Exercise instructions: Scan the listing below and copy every line holding "remark".

Dataset section:
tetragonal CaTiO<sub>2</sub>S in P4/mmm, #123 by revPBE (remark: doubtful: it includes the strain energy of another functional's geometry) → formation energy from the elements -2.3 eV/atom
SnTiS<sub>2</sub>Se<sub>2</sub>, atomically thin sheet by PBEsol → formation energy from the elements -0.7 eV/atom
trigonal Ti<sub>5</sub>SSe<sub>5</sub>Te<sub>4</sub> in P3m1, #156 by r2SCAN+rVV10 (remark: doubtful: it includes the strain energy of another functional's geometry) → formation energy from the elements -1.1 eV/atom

Your response:
tetragonal CaTiO<sub>2</sub>S in P4/mmm, #123 by revPBE (remark: doubtful: it includes the strain energy of another functional's geometry) → formation energy from the elements -2.3 eV/atom
trigonal Ti<sub>5</sub>SSe<sub>5</sub>Te<sub>4</sub> in P3m1, #156 by r2SCAN+rVV10 (remark: doubtful: it includes the strain energy of another functional's geometry) → formation energy from the elements -1.1 eV/atom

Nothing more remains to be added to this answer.